Activity:
Everything from the first line of the material below through the line containing "With GGA-PBEsol, we obtain for intermetallic" is to be printed exactly, and nothing more.

Data extract:

-----

With HSE, we obtain for the (11-20) surface of PdCu2Sn2 [P-6m2] (8.8 Å film) a work function of 4.60 eV.

With GGA-PBEsol, we obtain for a slab model of the (11-20) surface of zirconium tungsten vanadium carbide Zr2WVC4 (about 8 Å thick, with Hf for the outermost Zr) a work function of 3.83 eV.

Calculations on a slab model of the (001) surface of intermetallic Fe4Zn3 (about 10 Å thick ({100} on the underlying cubic axes), with In for the outermost Zn) with SCAN+rVV10 yield a work function of 4.10 eV.

With BEEF-vdW, we obtain for intermetallic Hf4NbZn5(1 0 1) surface [P4/mmm, no. 123] (13.0 Å film) a work function of 4.16 eV.

With DFT-LDA, we obtain for the (1 0 0) face of copper germanide Cu8Ge [I4/mmm, no. 139] (3.8 Å film) a work function of 4.56 eV.

Calculations on intermetallic Zr2CoGa(0 1 0) surface [P2_1/m, no. 11] (11.3 Å film) with HSE yield a work function of 3.89 eV.

With GGA-PBEsol, we obtain for intermetallic Nb5W4Al(1 0 1) surface [P4/mmm, no. 123] (6.4 Å film) a work function of 3.99 eV.

With MS1, we obtain for intermetallic BaSr2Cu(11-20) surface [R-3m, no. 166] (8.7 Å film) a work function of 2.41 eV.

With HSE, we obtain for intermetallic Sr2PdAl(11-20) surface [R3m, no. 160] (13.1 Å film) a work function of 2.83 eV.

With vdW-DF-C09, we obtain for intermetallic La3CoAl3Sn2(10-10) surface [P-62m, no. 189] (19.2 Å film) a work function of 2.85 eV.

Calculations on intermetallic Y5NiAu4(1 1 0) surface [P4/mmm, no. 123] (7.5 Å film) with r2SCAN+rVV10 yield a work function of 3.37 eV.

With GGA-PBEsol, we obtain for the (110) surface of Sc2S [P4/nmm] (10.2 Å film) a work function of 3.10 eV.

Calculations on a slab model of the (11-20) surface of intermetallic Fe6Co (about 10 Å thick ({321} on the underlying cubic axes), with Mn for the outermost Fe) with r²SCAN yield a work function of 4.19 eV.

With HSE03, we obtain for the (1 0 0) face of strontium silver zinc silicide SrAgZnSi2 [I-4m2, no. 119] (6.4 Å film) a work function of 3.78 eV.

With HSE03, we obtain for the (0001) face of iron arsenide Fe3As [P6_3/mmc, no. 194] (8.4 Å film) a work function of 4.42 eV.

Calculations on the (11-20) face of yttrium hafnium phosphide YHfP2 [R-3m, no. 166] (3.8 Å film) with r2SCAN+SOC yield a work function of 3.31 eV.

With r²SCAN, we obtain for Ti5C4O(0 0 1) surface [Immm, no. 71] (7.6 Å film) a work function of 3.56 eV.

Calculations on intermetallic Sr6MgAg(1 0 0) surface [I4/mmm, no. 139] (8.6 Å film) with HSE yield a work function of 2.64 eV.

With HISS, we obtain for a slab model of the (11-20) surface of intermetallic Ag5Al (about 9 Å thick ({110} on the underlying cubic axes), with Au for the outermost Ag) a work function of 4.73 eV.

Calculations on the (110) surface of CaScHf2N4 [Imma] (6.9 Å film) with r2SCAN+D3(BJ)-ATM yield a work function of 1.98 eV.

Calculations on intermetallic Ti3Nb2Ru5(1 0 1) surface [P4/mmm, no. 123] (9.0 Å film) with HSE yield a work function of 3.83 eV.

Calculations on intermetallic NpPt(0 1 0) surface [Cmcm, no. 63] (15.4 Å film) with GGA-PBEsol yield a work function of 3.06 eV.

With v2-sregTM, we obtain for a slab model of the (110) surface of intermetallic MgY2Au (about 8 Å thick, with Pd for the outermost Au) a work function of 3.50 eV.

With HSE, we obtain for intermetallic Mg2Sc2Zr(0 0 1) surface [I4/mmm, no. 139] (11.0 Å film) a work function of 3.01 eV.

With HLE17, we obtain for intermetallic Mg8Pt2Bi3(1 1 0) surface [Cmmm, no. 65] (15.3 Å film) a work function of 3.90 eV.

Calculations on the (10-11) face of hafnium nitride Hf5N4 [R-3m, no. 166] (11.0 Å film) with GGA-PBEsol yield a work function of 3.95 eV.

Calculations on Nb2CSb(11-20) surface [R-3m, no. 166] (11.4 Å film) with BLYP yield a work function of 3.49 eV.

Calculations on NbSiSb(1 0 0) surface [P4/nmm, no. 129] (7.3 Å film) with AM05 yield a work function of 4.12 eV.

Calculations on intermetallic In4Sn5(0 1 0) surface [C2/m, no. 12] (7.2 Å film) with r²SCAN yield a work function of 4.10 eV.

With HSE, we obtain for intermetallic Pt3Zn2(10-11) surface [R-3m, no. 166] (7.3 Å film) a work function of 4.85 eV.

Calculations on a neutral S vacancy (next to 1 Sn and 2 Ta) in a sheet of TiSn2TaS8 (36-atom cell) with HSE (remark: doubtful) yield a work function of 5.44 eV.

In experiments on Ti (P63/mmc), the work function is 4.33 eV (clean surface in vacuum). Calculations on omega-phase Ti(10-11) surface (6.8 Å film) with GGA-PBEsol yield a work function of 4.10 eV.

{"formula": "Si₂₈B₆P₄O₇₅ model of BPSG with three B and two P for every 14 Si", "case": "reaction B-O + H2 → B-H + H-O of one molecule with one B-O bond, at one 1.35 Å bond of the attacked BO3 unit, selected for low transition-state energy, the leaving O bridging 1 B and 1 Si at an angle of 134°", "xc": "transition-state theory on r²SCAN+rVV10", "remark": "not checked against measurements; the glass is a bond-switching model; the highest of 2 saddles; the attacked bond doesn't fully break; no tunnelling or back reaction", "log₁₀(k_0/s⁻¹) at 900 °C, with the zero-point term absorbed into the prefactor k_0": 12.2}
{"formula": "underdense amorphous InGaZnO₄ of density 5.53 g/cm³", "case": "O atom (bonded to 2 In and 1 Ga; 2.69 Å from the defect) at an O vacancy holding one H (charge -1; as H on metal; the missing O was bonded to 3 In and 1 Zn; nearest metals In at 1.7 Å, Zn at 2.0 Å, In at 2.5 Å, In at 2.7 Å and In at 2.8 Å)", "xc": "LAK on r²SCAN geometries", "remark": "such values missed their lab check; a learned potential made the glass; it may ionize in a larger cell; metals trap two of the electrons, and in HSE06 such forms are almost never as stable as charge +1", "C_Q(¹⁷O) [MHz]": 4.72}
{"formula": "breakup of surface-bound CCCCC into adsorbed CCCC and a C adatom on the ruthenium/silicon-terminated (110) face of RuSi with the CsCl crystal structure", "xc": "optB88-vdW//rev-vdW-DF2", "remark": "not checked against measurements; the surface itself rearranges", "reaction energy E_rxn, non-interacting separate adsorbates [eV]": 0.18}
{"formula": "reaction Co(acac)* → Co(CH3C(O)CHC(CH2)O)* + H* on Al/Co-terminated CoAl(110)", "case": "acac: acetylacetonate", "xc": "r²SCAN+rVV10//rev-vdW-DF2", "remark": "this method puts whole depositions too far uphill; the energy of spin polarization is rev-vdW-DF2's; the program warned about an electronic state; the slab's lower magnetic state isn't used", "reaction energy E_rxn, non-interacting separate adsorbates [eV]": -0.34}
{"formula": "C₂H₄ on the siloxane-terminated α-quartz SiO₂(0001) surface", "case": "associative (non-dissociative) adsorption at 0.70 nm⁻²", "xc": "r²SCAN+rVV10", "net atoms-in-molecules (Bader) charge on the adsorbate [e]": 0.01, "E_vac(after adsorption) − E_vac(before adsorption) [eV]": -0.01}
{"formula": "gas-phase dissociation Rh(MeCp)2⁺ → Rh(MeCp)⁺ + MeCp", "xc": "ωB97M-V//ωB97X-D3(BJ)", "remark": "not checked against measurements", "0 K dissociation energy [eV]": 5.39}
{"formula": "4H-SiC", "sg": "P63mc", "case": "Mn on Si's site, 4H polytype, charge 0, spin 3/2, on the hexagonal site of Si, about C3v symmetry, nucleus: Si with 4 C at 1.88 to 1.89 Å, 3.09 Å from the atom with the most spin, mean of 6 alike", "xc": "PBEsol on HSE06 geometries", "remark": "may be spin-contaminated; the isotropic part lacks core polarization", "isotropic hyperfine interaction with the ²⁹Si nucleus [MHz]": -9.46, "²⁹Si dipolar hyperfine coupling T (A∥ = a_iso + 2T) [MHz]": -0.81}
{"formula": "aqueous [In(CH₄N₂S)(H₂O)₅]³⁺ ion", "case": "octahedral, singlet, ligand bound by 1 S; ligand, in any protonation state: thiourea", "xc": "B3LYP-D4/C-PCM with no outer waters", "highest harmonic frequency [cm^-1]": 3795}
{"formula": "amorphous ternary oxide containing indium and zinc in a mole ratio of 1 to 1", "case": "In atom (bonded to 5 O at 2.08 to 2.22 Å), melt-quench model no. 4, without defects", "xc": "HSE06 on r²SCAN geometries", "remark": "such values missed their lab check, which had only other elements; a learned potential made the glass", "C_Q(¹¹⁵In) [MHz]": 378}
{"formula": "amorphous In-Ga-Zn oxide (In:Ga:Zn = 5:1:3)", "case": "O atom (neighbours Ga at 1.83 Å (which has 5 O), In at 2.10 Å (5 O), In at 2.16 Å (4 O); 3.34 Å from the defect) at an O vacancy (charge 0; the missing O was bonded to 3 In and 1 Zn; nearest metals In at 1.7 Å, In at 1.8 Å, In at 2.7 Å, Zn at 2.7 Å and In at 3.6 Å)", "xc": "LAK with a full core hole on r²SCAN geometries", "remark": "such values missed their lab check; a learned potential made the glass", "O K-edge absorption onset shift relative to the same atom without the defect [eV]": -0.26, "shift of the intensity-weighted mean energy of the O K-edge absorption vs. the same atom with the defect absent [eV]": 0.02}
{"formula": "trititanium pentaoxide", "sg": "C2/m", "xc": "r²SCAN+rVV10//rev-vdW-DF2", "remark": "not checked against measurements", "formation free energy at 200 °C including harmonic vibrational contributions, with solid Ti and O₂ gas at 1 bar as reference states [eV per atom]": -2.993, "formation free energy at 300 °C including harmonic vibrational contributions, with solid Ti and O₂ gas at 1 bar as reference states [eV per atom]": -2.934, "formation free energy at 400 °C including harmonic vibrational contributions, with solid Ti and O₂ gas at 1 bar as reference states [eV per atom]": -2.875}
{"formula": "La on Mo's site in a stack of amorphous Al2O3 between Mo(110) electrodes", "case": "0.8 Å from the terminating plane of the electrode at interface 1, local bonding 3 Al + 10 Mo, density per area 8.9×10¹³ cm⁻²", "xc": "DFT-HSE06", "remark": "one site in one model; includes a wider rearrangement of the stack; only its sign was checked against measurements", "change in n-type Schottky barrier height, ΔSBH_n (positive with rising EWF) [eV]": -0.45}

Calculated properties

Task: estimate the optB88-vdW result for Ta in Im-3m.
Answer: density of states within about 0.4 eV of the Fermi level 1.326 states/eV per atom

Task: estimate the PBEsol result for the Zn_Al defect (next to 6 Al, 3 Ta and 3 Ti) in Ti₅TaAl₂C₄ in No. 156 (25% Zn doping).
Answer: density of states within about 0.4 eV of the Fermi level 0.349 states/eV per atom

Q: What does r²SCAN give for HfTaV4 in R-3m (remark: doubtful)?
A: The density of states within about 0.4 eV of the Fermi level is 1.438 states/eV per atom.

Q: What does PBEsol give for VSSe in No. 156?
A: The density of states within about 0.4 eV of the Fermi level is 0.600 states/eV per atom, the spin polarisation near the Fermi level is -10.88 % and the largest spin moment on one atom is 0.624 μB.

Task: estimate the vdW-DF2 result for fcc elemental magnesium.
Answer: density of states within about 0.4 eV of the Fermi level 0.459 states/eV per atom

Task: estimate the r²SCAN result for LaYNi2C4 in Pmm2.
Answer: density of states within about 0.4 eV of the Fermi level 0.342 states/eV per atom

Task: estimate the PBE result for the Sn_Nb defect (site 2 of 2) in TaNbN in No. 8 (16.7% Sn doping).
Answer: density of states within about 0.4 eV of the Fermi level 0.389 states/eV per atom

Q: What does PBEsol give for a tungsten mononitride(101̄0) slab in No. 194 (thickness t = 7.3 Å)?
A: The density of states within about 0.4 eV of the Fermi level is 0.435 states/eV per atom.

Q: What does PBE+D3(BJ) give for Mo substituting for W in WSnS2Se2 in P3m1 (1 in 4)?
A: The density of states within about 0.4 eV of the Fermi level is 0.234 states/eV per atom.

Task: estimate the PBEsol result for the neutral Cᵢ defect in W₂MoN₃ in No. 187 (supercell size: 24 atoms).
Answer: density of states within about 0.4 eV of the Fermi level 0.373 states/eV per atom

Q: What does PBEsol give for 2H-tantalum disulphide (remark: doubtful)?
A: The density of states within about 0.4 eV of the Fermi level is 0.621 states/eV per atom.

Task: estimate the LDA result for Ga substituting for Sn in SnGe in R-3m (1 in 14).
Answer: density of states within about 0.4 eV of the Fermi level 0.205 states/eV per atom

Q: What does r²SCAN give for alpha-AuSe in C2/m?
A: The density of states within about 0.4 eV of the Fermi level is 0.123 states/eV per atom.

Task: estimate the PBE result for the neutral V_Hf defect (next to 4 C and 2 N) in Hf₄C₃N in No. 221 (supercell size: 32 atoms).
Answer: density of states within about 0.4 eV of the Fermi level 0.183 states/eV per atom

Q: What does PBE give for a neutral Sn vacancy in Si4Ge3Sn in P3m1 (32-atom cell)?
A: The density of states within about 0.4 eV of the Fermi level is 0.219 states/eV per atom.

Task: estimate the PBE result for bcc elemental iron in No. 229.
Answer: density of states within about 0.4 eV of the Fermi level 0.921 states/eV per atom, spin polarisation near the Fermi level 27.69 % and largest spin moment on one atom 2.277 μB
Measurements on it find an ordered moment of 2.2 μB (bcc, for Fe, 0 K, neutron diffraction).

Q: What does r²SCAN give for the Bi_Sn defect in Ti₂HgSn in No. 47 (25% Bi doping)?
A: The density of states within about 0.4 eV of the Fermi level is 0.725 states/eV per atom.

Task: estimate the PBEsol result for the neutral V_Sr defect in Ba₃Sr in No. 225 (supercell size: 32 atoms).
Answer: density of states within about 0.4 eV of the Fermi level 1.532 states/eV per atom

Task: estimate the LDA result for the (001) surface of beta-tin Si in I41/amd (5.3 Å film).
Answer: density of states within about 0.4 eV of the Fermi level 0.386 states/eV per atom

Q: What does PBEsol give for VMoN2 in P-3m1?
A: The density of states within about 0.4 eV of the Fermi level is 0.446 states/eV per atom.

Task: estimate the PBE result for SnSi3 in C2.
Answer: density of states within about 0.4 eV of the Fermi level 0.212 states/eV per atom

Q: What does WC give for ZrTa₂C₃ in No. 164?
A: The density of states within about 0.4 eV of the Fermi level is 0.292 states/eV per atom.

Task: estimate the LDA result for the neutral Ge_W defect in W₂MoGeSi₅ in No. 42 (supercell size: 27 atoms).
Answer: density of states within about 0.4 eV of the Fermi level 0.247 states/eV per atom

Task: estimate the r²SCAN result for NiMoP₂ in No. 194.
Answer: density of states within about 0.4 eV of the Fermi level 0.303 states/eV per atom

-----

Task result:
With HSE, we obtain for the (11-20) surface of PdCu2Sn2 [P-6m2] (8.8 Å film) a work function of 4.60 eV.

With GGA-PBEsol, we obtain for a slab model of the (11-20) surface of zirconium tungsten vanadium carbide Zr2WVC4 (about 8 Å thick, with Hf for the outermost Zr) a work function of 3.83 eV.

Calculations on a slab model of the (001) surface of intermetallic Fe4Zn3 (about 10 Å thick ({100} on the underlying cubic axes), with In for the outermost Zn) with SCAN+rVV10 yield a work function of 4.10 eV.

With BEEF-vdW, we obtain for intermetallic Hf4NbZn5(1 0 1) surface [P4/mmm, no. 123] (13.0 Å film) a work function of 4.16 eV.

With DFT-LDA, we obtain for the (1 0 0) face of copper germanide Cu8Ge [I4/mmm, no. 139] (3.8 Å film) a work function of 4.56 eV.

Calculations on intermetallic Zr2CoGa(0 1 0) surface [P2_1/m, no. 11] (11.3 Å film) with HSE yield a work function of 3.89 eV.

With GGA-PBEsol, we obtain for intermetallic Nb5W4Al(1 0 1) surface [P4/mmm, no. 123] (6.4 Å film) a work function of 3.99 eV.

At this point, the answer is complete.